Check every line below for the word "remark" and copy each one that has it.
[Opening Supplied records section]
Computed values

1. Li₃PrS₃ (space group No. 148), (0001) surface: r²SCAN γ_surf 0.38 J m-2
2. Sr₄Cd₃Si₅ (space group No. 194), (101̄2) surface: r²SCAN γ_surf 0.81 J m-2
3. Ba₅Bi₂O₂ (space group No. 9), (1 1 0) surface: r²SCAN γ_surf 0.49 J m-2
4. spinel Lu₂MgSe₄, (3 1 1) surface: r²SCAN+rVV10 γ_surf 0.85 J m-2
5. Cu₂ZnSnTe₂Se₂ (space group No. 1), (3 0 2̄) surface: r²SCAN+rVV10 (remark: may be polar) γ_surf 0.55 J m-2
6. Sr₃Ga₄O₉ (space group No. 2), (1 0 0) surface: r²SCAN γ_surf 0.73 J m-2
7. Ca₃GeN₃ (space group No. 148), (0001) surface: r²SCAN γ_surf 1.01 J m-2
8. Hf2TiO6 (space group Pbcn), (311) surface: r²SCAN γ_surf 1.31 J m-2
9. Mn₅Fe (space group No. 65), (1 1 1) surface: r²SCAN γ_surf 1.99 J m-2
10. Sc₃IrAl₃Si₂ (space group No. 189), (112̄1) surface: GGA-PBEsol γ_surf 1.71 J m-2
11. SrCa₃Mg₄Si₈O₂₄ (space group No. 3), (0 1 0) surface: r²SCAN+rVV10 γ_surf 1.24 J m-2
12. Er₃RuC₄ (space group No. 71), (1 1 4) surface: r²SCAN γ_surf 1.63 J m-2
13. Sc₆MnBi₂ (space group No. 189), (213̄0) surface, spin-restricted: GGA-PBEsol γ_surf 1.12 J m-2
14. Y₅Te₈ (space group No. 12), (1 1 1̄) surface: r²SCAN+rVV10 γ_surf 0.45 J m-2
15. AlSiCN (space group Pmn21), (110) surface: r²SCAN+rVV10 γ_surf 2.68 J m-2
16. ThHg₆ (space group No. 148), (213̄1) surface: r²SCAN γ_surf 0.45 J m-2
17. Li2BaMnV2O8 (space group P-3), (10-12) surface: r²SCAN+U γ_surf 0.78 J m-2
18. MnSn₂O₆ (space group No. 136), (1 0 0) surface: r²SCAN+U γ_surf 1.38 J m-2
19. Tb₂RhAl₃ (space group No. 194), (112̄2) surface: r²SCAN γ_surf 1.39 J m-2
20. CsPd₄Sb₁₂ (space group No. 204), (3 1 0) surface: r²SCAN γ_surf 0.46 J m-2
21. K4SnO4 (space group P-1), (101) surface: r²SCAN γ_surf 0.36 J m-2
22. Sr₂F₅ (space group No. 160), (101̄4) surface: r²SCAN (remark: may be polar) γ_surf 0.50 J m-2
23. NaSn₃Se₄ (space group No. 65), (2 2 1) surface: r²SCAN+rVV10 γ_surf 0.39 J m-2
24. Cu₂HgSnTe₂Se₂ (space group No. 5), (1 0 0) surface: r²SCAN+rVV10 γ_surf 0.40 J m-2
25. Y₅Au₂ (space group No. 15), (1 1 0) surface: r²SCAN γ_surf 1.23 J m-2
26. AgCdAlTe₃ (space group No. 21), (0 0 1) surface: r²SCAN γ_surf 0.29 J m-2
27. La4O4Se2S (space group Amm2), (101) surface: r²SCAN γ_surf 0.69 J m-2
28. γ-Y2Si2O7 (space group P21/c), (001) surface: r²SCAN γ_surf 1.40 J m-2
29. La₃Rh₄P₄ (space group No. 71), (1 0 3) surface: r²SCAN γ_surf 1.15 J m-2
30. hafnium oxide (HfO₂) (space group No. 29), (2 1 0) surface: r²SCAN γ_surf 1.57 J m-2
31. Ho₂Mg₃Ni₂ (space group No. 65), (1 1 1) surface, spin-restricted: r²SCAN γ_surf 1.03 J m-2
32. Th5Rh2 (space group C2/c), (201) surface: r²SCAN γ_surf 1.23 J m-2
[Closing Supplied records section]
Result of the exercise:
5. Cu₂ZnSnTe₂Se₂ (space group No. 1), (3 0 2̄) surface: r²SCAN+rVV10 (remark: may be polar) γ_surf 0.55 J m-2
22. Sr₂F₅ (space group No. 160), (101̄4) surface: r²SCAN (remark: may be polar) γ_surf 0.50 J m-2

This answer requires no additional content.